◆ **WORK ORDER**
The entries should be restated word for word.

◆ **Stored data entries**
## akimotoite (MgSiO3)
GLLB-SC results
electron effective mass: 0.44 m₀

Computed values

## Al$_{2}$CuTi [R3m]
PET-OMat-S (machine-learned potential) results
mean atomic volume: 15.3 Å^3/atom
Q: What does r2SCAN ΔSCF on r2SCAN+rVV10 geometries give for a Mg atom (in C5H5Mg; bonded to 5 C, and to 3 O of the surface) of the adsorbed product of the step O-H* + MgCp2 → O-Mg(C5H5)* + CpH on hydroxylated MgO(111), with 13.1 bridging OH per nm² (coverage 1.09 per nm²) (remark: its lab check passed, but had no case like this; its calibration, in a metal, may not carry over; the product may have lower forms)?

◆ **SOLUTION**
## akimotoite (MgSiO3)
GLLB-SC results
electron effective mass: 0.44 m₀

Computed values

## Al$_{2}$CuTi [R3m]
PET-OMat-S (machine-learned potential) results
mean atomic volume: 15.3 Å^3/atom
Q: What does r2SCAN ΔSCF on r2SCAN+rVV10 geometries give for a Mg atom (in C5H5Mg; bonded to 5 C, and to 3 O of the surface) of the adsorbed product of the step O-H* + MgCp2 → O-Mg(C5H5)* + CpH on hydroxylated MgO(111), with 13.1 bridging OH per nm² (coverage 1.09 per nm²) (remark: its lab check passed, but had no case like this; its calibration, in a metal, may not carry over; the product may have lower forms)?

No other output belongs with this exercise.